Could you restate exactly the lines that begin at the line with "functional's geometry, -0.61" and end at the final line of the data?

--------------------

Formula, Space group, Method, Remark, Formation energy [eV per atom]
Lu2TeS, "R3m, no. 160", PET-MAD-S 1.6 (machine-learned potential), -, -1.74
ZrV5O3, "P31m, no. 157", RPA@r2SCAN, -, -1.35
Mg2Pd, P-3m1, r2SCAN+rVV10, -, -0.47
CdBi2PbO6, "R3, no. 146", DFT-HSE06, -, -0.98
IrPd3In4, P4/mmm, DFT-r2SCAN, -, -0.46
W2Ru2CN, "Imm2, no. 44", mBEEF, doubtful: it includes the strain energy of another functional's geometry, 0.26
MgZrIn6, "P4/mmm, no. 123", DFT (LDA), -, -0.16
V2Os3, I4/mmm, PET-OMat-S (machine-learned potential), -, -0.10
ScPtPd2, "P4/mmm, no. 123", mBEEF, -, -1.01
WTaS3Se, "P3m1, no. 156", DFT (LDA), -, -0.87
Mg5ZnS2Se2Te2, P1, DFT-HSE06, -, -1.22
Sr2MgN6C6O6, "R-3, no. 148", DFT-PBEsol, -, -1.29
Cu2InGaS4, "I-4, no. 82", DFT (LDA), -, -0.65
Ti3TaNb2Mo3Al3, "Cmm2, no. 35", DFT-r2SCAN, -, -0.32
Mn4Rh4BiSb3, "P-43m, no. 215", DFT-PBEsol, -, -0.12
RuPtZnAl, F-43m, DFT-PBEsol, -, -0.61
Ag2HgSnS2Te2, "C2, no. 5", DFT-HSE06, -, -0.27
Sc2RuSn, "P4/mmm, no. 123", RPA@r2SCAN, doubtful: it includes the strain energy of another functional's geometry, -0.61
B7N6Sb, "R3m, no. 160", PET-OMat-S (machine-learned potential), -, -0.65
AuGaTe2, "P1, no. 1", HSE06+D3(BJ), -, -0.17
Al2STe2, "Imm2, no. 44", DFT (LDA), doubtful: it includes the strain energy of another functional's geometry, -0.59
TlPbGaH6, P3m1, DFT-HSE06, -, 0.31
Zr3In3Al2, "P-62m, no. 189", DFT-HSE06, -, -0.40
ZrVW, "Imma, no. 74", BEEF-vdW, doubtful: it includes the strain energy of another functional's geometry, -0.07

--------------------

#### [SOLUTION TO THE PROBLEM]
Sc2RuSn, "P4/mmm, no. 123", RPA@r2SCAN, doubtful: it includes the strain energy of another functional's geometry, -0.61
B7N6Sb, "R3m, no. 160", PET-OMat-S (machine-learned potential), -, -0.65
AuGaTe2, "P1, no. 1", HSE06+D3(BJ), -, -0.17
Al2STe2, "Imm2, no. 44", DFT (LDA), doubtful: it includes the strain energy of another functional's geometry, -0.59
TlPbGaH6, P3m1, DFT-HSE06, -, 0.31
Zr3In3Al2, "P-62m, no. 189", DFT-HSE06, -, -0.40
ZrVW, "Imma, no. 74", BEEF-vdW, doubtful: it includes the strain energy of another functional's geometry, -0.07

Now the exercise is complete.